Each line of the records is to be copied verbatim.

[Collection entries]

_ _ _

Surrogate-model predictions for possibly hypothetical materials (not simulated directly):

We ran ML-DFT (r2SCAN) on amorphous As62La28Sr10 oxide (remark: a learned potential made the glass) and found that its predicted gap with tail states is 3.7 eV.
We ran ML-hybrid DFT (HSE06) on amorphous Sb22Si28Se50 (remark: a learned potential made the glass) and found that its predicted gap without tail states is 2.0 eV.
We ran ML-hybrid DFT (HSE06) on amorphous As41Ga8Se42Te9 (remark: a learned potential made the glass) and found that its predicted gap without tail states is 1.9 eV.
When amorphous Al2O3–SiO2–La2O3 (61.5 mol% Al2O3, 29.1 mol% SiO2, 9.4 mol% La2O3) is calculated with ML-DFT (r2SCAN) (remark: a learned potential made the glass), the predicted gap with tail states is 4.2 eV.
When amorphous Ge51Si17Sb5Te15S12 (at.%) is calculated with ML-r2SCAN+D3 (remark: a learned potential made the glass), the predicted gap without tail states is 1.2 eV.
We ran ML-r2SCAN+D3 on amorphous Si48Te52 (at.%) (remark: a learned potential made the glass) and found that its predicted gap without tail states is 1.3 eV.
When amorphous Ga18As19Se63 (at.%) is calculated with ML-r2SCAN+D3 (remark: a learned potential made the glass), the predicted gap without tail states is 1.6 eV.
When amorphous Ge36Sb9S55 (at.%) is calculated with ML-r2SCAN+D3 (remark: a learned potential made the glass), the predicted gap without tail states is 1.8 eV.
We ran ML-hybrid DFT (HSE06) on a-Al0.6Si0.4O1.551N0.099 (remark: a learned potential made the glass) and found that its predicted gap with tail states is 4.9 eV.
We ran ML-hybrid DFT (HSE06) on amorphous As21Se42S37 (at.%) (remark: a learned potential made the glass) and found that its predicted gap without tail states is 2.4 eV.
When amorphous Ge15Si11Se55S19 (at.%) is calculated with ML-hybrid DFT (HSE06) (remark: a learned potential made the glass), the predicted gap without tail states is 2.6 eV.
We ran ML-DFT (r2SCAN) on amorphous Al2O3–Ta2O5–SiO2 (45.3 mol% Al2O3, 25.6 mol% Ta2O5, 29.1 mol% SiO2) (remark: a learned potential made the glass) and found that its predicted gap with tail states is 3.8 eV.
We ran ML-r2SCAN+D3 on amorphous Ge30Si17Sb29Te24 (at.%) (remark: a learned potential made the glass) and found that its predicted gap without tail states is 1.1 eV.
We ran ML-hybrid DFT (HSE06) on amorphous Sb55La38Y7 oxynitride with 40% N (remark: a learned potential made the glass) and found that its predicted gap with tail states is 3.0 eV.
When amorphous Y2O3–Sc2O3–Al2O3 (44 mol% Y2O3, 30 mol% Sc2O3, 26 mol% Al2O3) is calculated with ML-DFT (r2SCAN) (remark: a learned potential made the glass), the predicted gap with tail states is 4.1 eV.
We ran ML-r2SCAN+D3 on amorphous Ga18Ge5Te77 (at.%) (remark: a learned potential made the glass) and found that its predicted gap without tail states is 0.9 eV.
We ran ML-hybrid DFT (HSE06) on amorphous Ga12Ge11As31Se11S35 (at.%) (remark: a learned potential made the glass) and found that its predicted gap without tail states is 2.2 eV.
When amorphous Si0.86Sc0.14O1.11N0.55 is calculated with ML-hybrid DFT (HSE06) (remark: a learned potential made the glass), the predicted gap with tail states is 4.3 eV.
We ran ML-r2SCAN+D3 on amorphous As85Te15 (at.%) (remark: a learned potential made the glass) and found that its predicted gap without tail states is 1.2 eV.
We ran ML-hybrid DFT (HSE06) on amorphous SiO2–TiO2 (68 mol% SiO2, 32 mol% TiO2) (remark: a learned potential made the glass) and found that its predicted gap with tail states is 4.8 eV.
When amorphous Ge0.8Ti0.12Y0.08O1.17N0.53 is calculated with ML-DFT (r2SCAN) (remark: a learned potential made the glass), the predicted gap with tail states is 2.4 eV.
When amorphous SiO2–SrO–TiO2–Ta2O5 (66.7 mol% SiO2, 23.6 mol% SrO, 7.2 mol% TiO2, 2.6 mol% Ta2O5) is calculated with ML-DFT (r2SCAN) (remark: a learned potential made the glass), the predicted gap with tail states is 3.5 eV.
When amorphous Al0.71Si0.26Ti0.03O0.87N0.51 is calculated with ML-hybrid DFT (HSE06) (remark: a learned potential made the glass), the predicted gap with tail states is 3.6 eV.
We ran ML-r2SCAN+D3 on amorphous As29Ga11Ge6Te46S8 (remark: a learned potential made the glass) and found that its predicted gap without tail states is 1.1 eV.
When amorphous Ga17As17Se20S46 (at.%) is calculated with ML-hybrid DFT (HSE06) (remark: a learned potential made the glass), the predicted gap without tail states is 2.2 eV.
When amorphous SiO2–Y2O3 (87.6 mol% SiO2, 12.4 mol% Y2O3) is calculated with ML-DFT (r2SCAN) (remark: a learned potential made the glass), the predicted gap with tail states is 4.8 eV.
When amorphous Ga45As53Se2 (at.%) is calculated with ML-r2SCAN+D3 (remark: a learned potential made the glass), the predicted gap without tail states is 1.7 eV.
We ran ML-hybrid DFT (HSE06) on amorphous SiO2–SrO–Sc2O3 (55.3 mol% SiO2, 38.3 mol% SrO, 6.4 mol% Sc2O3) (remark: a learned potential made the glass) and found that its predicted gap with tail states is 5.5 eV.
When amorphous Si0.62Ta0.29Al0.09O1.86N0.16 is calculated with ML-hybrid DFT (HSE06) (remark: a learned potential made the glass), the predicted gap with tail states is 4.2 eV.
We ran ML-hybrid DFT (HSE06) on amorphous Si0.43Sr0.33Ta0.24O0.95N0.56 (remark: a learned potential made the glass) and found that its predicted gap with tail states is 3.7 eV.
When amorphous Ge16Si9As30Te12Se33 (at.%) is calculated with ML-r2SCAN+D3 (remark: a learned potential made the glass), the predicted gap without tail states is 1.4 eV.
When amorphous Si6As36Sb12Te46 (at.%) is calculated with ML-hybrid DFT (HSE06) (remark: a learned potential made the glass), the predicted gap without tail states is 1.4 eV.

_ _ _

### RESULT OF THIS EXERCISE
Surrogate-model predictions for possibly hypothetical materials (not simulated directly):

We ran ML-DFT (r2SCAN) on amorphous As62La28Sr10 oxide (remark: a learned potential made the glass) and found that its predicted gap with tail states is 3.7 eV.
We ran ML-hybrid DFT (HSE06) on amorphous Sb22Si28Se50 (remark: a learned potential made the glass) and found that its predicted gap without tail states is 2.0 eV.
We ran ML-hybrid DFT (HSE06) on amorphous As41Ga8Se42Te9 (remark: a learned potential made the glass) and found that its predicted gap without tail states is 1.9 eV.
When amorphous Al2O3–SiO2–La2O3 (61.5 mol% Al2O3, 29.1 mol% SiO2, 9.4 mol% La2O3) is calculated with ML-DFT (r2SCAN) (remark: a learned potential made the glass), the predicted gap with tail states is 4.2 eV.
When amorphous Ge51Si17Sb5Te15S12 (at.%) is calculated with ML-r2SCAN+D3 (remark: a learned potential made the glass), the predicted gap without tail states is 1.2 eV.
We ran ML-r2SCAN+D3 on amorphous Si48Te52 (at.%) (remark: a learned potential made the glass) and found that its predicted gap without tail states is 1.3 eV.
When amorphous Ga18As19Se63 (at.%) is calculated with ML-r2SCAN+D3 (remark: a learned potential made the glass), the predicted gap without tail states is 1.6 eV.
When amorphous Ge36Sb9S55 (at.%) is calculated with ML-r2SCAN+D3 (remark: a learned potential made the glass), the predicted gap without tail states is 1.8 eV.
We ran ML-hybrid DFT (HSE06) on a-Al0.6Si0.4O1.551N0.099 (remark: a learned potential made the glass) and found that its predicted gap with tail states is 4.9 eV.
We ran ML-hybrid DFT (HSE06) on amorphous As21Se42S37 (at.%) (remark: a learned potential made the glass) and found that its predicted gap without tail states is 2.4 eV.
When amorphous Ge15Si11Se55S19 (at.%) is calculated with ML-hybrid DFT (HSE06) (remark: a learned potential made the glass), the predicted gap without tail states is 2.6 eV.
We ran ML-DFT (r2SCAN) on amorphous Al2O3–Ta2O5–SiO2 (45.3 mol% Al2O3, 25.6 mol% Ta2O5, 29.1 mol% SiO2) (remark: a learned potential made the glass) and found that its predicted gap with tail states is 3.8 eV.
We ran ML-r2SCAN+D3 on amorphous Ge30Si17Sb29Te24 (at.%) (remark: a learned potential made the glass) and found that its predicted gap without tail states is 1.1 eV.
We ran ML-hybrid DFT (HSE06) on amorphous Sb55La38Y7 oxynitride with 40% N (remark: a learned potential made the glass) and found that its predicted gap with tail states is 3.0 eV.
When amorphous Y2O3–Sc2O3–Al2O3 (44 mol% Y2O3, 30 mol% Sc2O3, 26 mol% Al2O3) is calculated with ML-DFT (r2SCAN) (remark: a learned potential made the glass), the predicted gap with tail states is 4.1 eV.
We ran ML-r2SCAN+D3 on amorphous Ga18Ge5Te77 (at.%) (remark: a learned potential made the glass) and found that its predicted gap without tail states is 0.9 eV.
We ran ML-hybrid DFT (HSE06) on amorphous Ga12Ge11As31Se11S35 (at.%) (remark: a learned potential made the glass) and found that its predicted gap without tail states is 2.2 eV.
When amorphous Si0.86Sc0.14O1.11N0.55 is calculated with ML-hybrid DFT (HSE06) (remark: a learned potential made the glass), the predicted gap with tail states is 4.3 eV.
We ran ML-r2SCAN+D3 on amorphous As85Te15 (at.%) (remark: a learned potential made the glass) and found that its predicted gap without tail states is 1.2 eV.
We ran ML-hybrid DFT (HSE06) on amorphous SiO2–TiO2 (68 mol% SiO2, 32 mol% TiO2) (remark: a learned potential made the glass) and found that its predicted gap with tail states is 4.8 eV.
When amorphous Ge0.8Ti0.12Y0.08O1.17N0.53 is calculated with ML-DFT (r2SCAN) (remark: a learned potential made the glass), the predicted gap with tail states is 2.4 eV.
When amorphous SiO2–SrO–TiO2–Ta2O5 (66.7 mol% SiO2, 23.6 mol% SrO, 7.2 mol% TiO2, 2.6 mol% Ta2O5) is calculated with ML-DFT (r2SCAN) (remark: a learned potential made the glass), the predicted gap with tail states is 3.5 eV.
When amorphous Al0.71Si0.26Ti0.03O0.87N0.51 is calculated with ML-hybrid DFT (HSE06) (remark: a learned potential made the glass), the predicted gap with tail states is 3.6 eV.
We ran ML-r2SCAN+D3 on amorphous As29Ga11Ge6Te46S8 (remark: a learned potential made the glass) and found that its predicted gap without tail states is 1.1 eV.
When amorphous Ga17As17Se20S46 (at.%) is calculated with ML-hybrid DFT (HSE06) (remark: a learned potential made the glass), the predicted gap without tail states is 2.2 eV.
When amorphous SiO2–Y2O3 (87.6 mol% SiO2, 12.4 mol% Y2O3) is calculated with ML-DFT (r2SCAN) (remark: a learned potential made the glass), the predicted gap with tail states is 4.8 eV.
When amorphous Ga45As53Se2 (at.%) is calculated with ML-r2SCAN+D3 (remark: a learned potential made the glass), the predicted gap without tail states is 1.7 eV.
We ran ML-hybrid DFT (HSE06) on amorphous SiO2–SrO–Sc2O3 (55.3 mol% SiO2, 38.3 mol% SrO, 6.4 mol% Sc2O3) (remark: a learned potential made the glass) and found that its predicted gap with tail states is 5.5 eV.
When amorphous Si0.62Ta0.29Al0.09O1.86N0.16 is calculated with ML-hybrid DFT (HSE06) (remark: a learned potential made the glass), the predicted gap with tail states is 4.2 eV.
We ran ML-hybrid DFT (HSE06) on amorphous Si0.43Sr0.33Ta0.24O0.95N0.56 (remark: a learned potential made the glass) and found that its predicted gap with tail states is 3.7 eV.
When amorphous Ge16Si9As30Te12Se33 (at.%) is calculated with ML-r2SCAN+D3 (remark: a learned potential made the glass), the predicted gap without tail states is 1.4 eV.
When amorphous Si6As36Sb12Te46 (at.%) is calculated with ML-hybrid DFT (HSE06) (remark: a learned potential made the glass), the predicted gap without tail states is 1.4 eV.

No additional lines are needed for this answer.